## Exercise requirements
Repeat exactly the lines from the one containing "Calculations on PdBi2" through the last line of the records below, both included, and nothing else.

Stored data
..........

Predictions of a model fitted to DFT for real and hypothetical materials (not calculations).

With ML-r²SCAN+rVV10 with HSE06 band edges, we obtain for the hexagonal tungsten mononitride (10-12)/zinc-blende boron nitride (100) contact, coincidence cell 2 (remark: this method failed a lab check) an electron barrier of 3.18 eV.
Calculations on AlZr6I12 (R-3) with ML-r²SCAN+rVV10 yield a formation energy of -1.01 eV/atom.
With an ML model of a learned potential, we obtain for La16.2Y14.6Si7.7O61.5 glass a density of 5.20 g/cm³.
With ML-r2SCAN meta-GGA, we obtain for Ba3SrP2N6 (P-3m1) a hole mass of 1.09 m_e.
HgCdBr4 (Imm2) was studied in ML-r2SCAN, where its predicted minimum direct band gap equals 2.27 eV.
Cs3ZnH5 (I4/mcm) was studied in ML-HSE06, where its predicted minimum direct band gap equals 3.80 eV.
BiTl9Te6 (I4/m, no. 87) was studied in ML-r2SCAN+rVV10, where its predicted minimum direct band gap equals 0.70 eV.
Within ML-r2SCAN, Ba2KBrO6 (P2_1/c, no. 14) is found to have a predicted minimum direct band gap of 2.83 eV.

ML estimates for materials that may not exist

ML-r²SCAN gives YScPd intermetallic (space group P-62m) a formation energy of -0.64 eV per atom.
Surrogate-model predictions for possibly hypothetical materials.

Calculations on PdBi2 on Ge(001) with ML-DFT (r2SCAN) yield a specific interfacial energy of 0.6 J m-2.
Calculations on a NbZr gate on a-Al$_2$O$_3$, with 2 interfacial O atoms per nm² with ML-DFT (r2SCAN) (remark: a learned potential made the glass) yield a work of separation W$_{sep}$ without relaxation of 3.1 J m-2.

..........

## Solution to the exercise
Calculations on PdBi2 on Ge(001) with ML-DFT (r2SCAN) yield a specific interfacial energy of 0.6 J m-2.
Calculations on a NbZr gate on a-Al$_2$O$_3$, with 2 interfacial O atoms per nm² with ML-DFT (r2SCAN) (remark: a learned potential made the glass) yield a work of separation W$_{sep}$ without relaxation of 3.1 J m-2.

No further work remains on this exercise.